Your answer should be every line of the records that contains the word "rubidium".

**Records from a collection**
▼

Simulation summary

vdW-DF-cx run on IrPt2S6 (C2/m), neutral Pt vacancy defect (Vac_Pt), supercell of 27 atoms finished: N(E) within ~0.4 eV of EF = 0.416 states/eV per atom
TM run on Hf2Nb2WC5 (R3m) finished: N(E) within ~0.4 eV of EF = 0.287 states/eV per atom
r2SCAN+D3(BJ)-ATM run on TiW (R3) (remark: doubtful: the average over energy may be far from the value at the Fermi level itself, and can even change the other way) finished: N(E) within ~0.4 eV of EF = 0.944 states/eV per atom
WC run on Hf2ZrIn4 (P4/mbm) finished: N(E) within ~0.4 eV of EF = 0.697 states/eV per atom
r²SCAN run on ZrNb5N6 (P-6m2) finished: N(E) within ~0.4 eV of EF = 0.237 states/eV per atom
optB88-vdW run on Pt3Ni5GeSi3 (Pm), neutral Pt vacancy defect (Vac_Pt) (10-fold site), supercell of 24 atoms finished: N(E) within ~0.4 eV of EF = 0.276 states/eV per atom
HSE run on Pt5Ag3 (Cmmm), neutral Pt vacancy defect (Vac_Pt) (site 3 of 3), supercell of 32 atoms finished: N(E) within ~0.4 eV of EF = 0.555 states/eV per atom
r²SCAN run on Mo6PtGa (Pm-3), neutral Pt vacancy defect (Vac_Pt), supercell of 32 atoms finished: N(E) within ~0.4 eV of EF = 0.727 states/eV per atom
GGA-PBEsol run on Ta2Ni4AlGe5 (I4/mmm) finished: N(E) within ~0.4 eV of EF = 0.465 states/eV per atom
HSE run on La5Ge2Sb (Fmmm) finished: N(E) within ~0.4 eV of EF = 0.941 states/eV per atom
GGA-PBEsol run on Zr2VSe6, ultrathin sheet finished: N(E) within ~0.4 eV of EF = 0.444 states/eV per atom, spin polarisation near the Fermi level = 63.89 %, maximum site-projected spin moment = 1.112 Bohr magnetons
BLYP run on MgIn12Sn3 (P4/mmm), neutral Mg antisite on the In site (Mg_In) (site 4 of 5), supercell of 32 atoms finished: N(E) within ~0.4 eV of EF = 0.444 states/eV per atom
vdW-DF3-opt2 run on CoInSn (P4/mbm) finished: N(E) within ~0.4 eV of EF = 0.685 states/eV per atom
rMS-RPBEl run on TiMo3C2N2 (P-6m2), neutral Mo vacancy defect (Vac_Mo) (next to 3 C and 3 N), supercell of 32 atoms finished: N(E) within ~0.4 eV of EF = 0.400 states/eV per atom
HSE12s run on Ba5Ag3 (Fmmm), Mg dopant on an Ag site (Mg_Ag) (10-fold site), 1 of 12 replaced finished: N(E) within ~0.4 eV of EF = 0.891 states/eV per atom
r²SCAN run on Mg2Sc2Ag3Zn (P-4m2) finished: N(E) within ~0.4 eV of EF = 0.547 states/eV per atom
HSE run on MgGa12 (Im-3), neutral Mg antisite on the Ga site (Mg_Ga), supercell of 26 atoms finished: N(E) within ~0.4 eV of EF = 0.302 states/eV per atom
optB88-vdW run on V13Pd3 (Amm2), neutral vanadium vacancy defect (Va_V) (site 2 of 7), supercell of 32 atoms finished: N(E) within ~0.4 eV of EF = 1.091 states/eV per atom
HSE run on potassium antimonide (K3Sb2) (C2/c), rubidium incorporated on the potassium sublattice (14-fold site), 1 of 18 replaced finished: N(E) within ~0.4 eV of EF = 0.607 states/eV per atom
N12 run on Ca2Ag5Zn2 (P4/mmm), neutral Zn antisite on the Ca site (Zn_Ca) (12-fold site), supercell of 36 atoms finished: N(E) within ~0.4 eV of EF = 0.385 states/eV per atom
GGA-PBEsol run on Ti7C2N5 (C2/m) finished: N(E) within ~0.4 eV of EF = 0.365 states/eV per atom
r2SCAN+SOC run on 6R-TaS2 (R3m), Pd substituting for Ta (site 1 of 2), 1 in 8 finished: N(E) within ~0.4 eV of EF = 0.509 states/eV per atom
GGA-PBEsol run on Ca2Co2CuO5 (Amm2) finished: N(E) within ~0.4 eV of EF = 0.667 states/eV per atom, spin polarisation near the Fermi level = -60.92 %, maximum site-projected spin moment = 1.461 Bohr magnetons
GGA-PBEsol run on Zn13Al2 (R-3m), neutral H interstitial, 30-atom cell finished: N(E) within ~0.4 eV of EF = 0.268 states/eV per atom
HSE run on Nb2Mo2O9N (Imma), far pair finished: N(E) within ~0.4 eV of EF = 0.111 states/eV per atom
OFR2 run on RbO3 (rubidium ozonide) (P2_1/c) finished: N(E) within ~0.4 eV of EF = 0.633 states/eV per atom
HISS run on In5Ga3 (Fmmm) finished: N(E) within ~0.4 eV of EF = 0.384 states/eV per atom
r2SCAN+D3(BJ) run on Y5Ge3 (P63/mcm) finished: N(E) within ~0.4 eV of EF = 0.518 states/eV per atom
r²SCAN run on RhPt2Zn4 (I4/mmm), Al dopant on a Zn site (Al_Zn), with 6.25% aluminum finished: N(E) within ~0.4 eV of EF = 0.278 states/eV per atom
r²SCAN run on MoMnFeAl (P4mm), V substituting for Mn, 1 in 8 finished: N(E) within ~0.4 eV of EF = 0.534 states/eV per atom
optB88-vdW run on TaSnPtS6 (P1) (remark: doubtful: the cell's symmetry or starting geometry may have kept it from a lower structure) finished: N(E) within ~0.4 eV of EF = 0.327 states/eV per atom
GGA-PBEsol run on VTaC2 (P4mm) finished: N(E) within ~0.4 eV of EF = 0.465 states/eV per atom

▲

**Result of the task**
HSE run on potassium antimonide (K3Sb2) (C2/c), rubidium incorporated on the potassium sublattice (14-fold site), 1 of 18 replaced finished: N(E) within ~0.4 eV of EF = 0.607 states/eV per atom
OFR2 run on RbO3 (rubidium ozonide) (P2_1/c) finished: N(E) within ~0.4 eV of EF = 0.633 states/eV per atom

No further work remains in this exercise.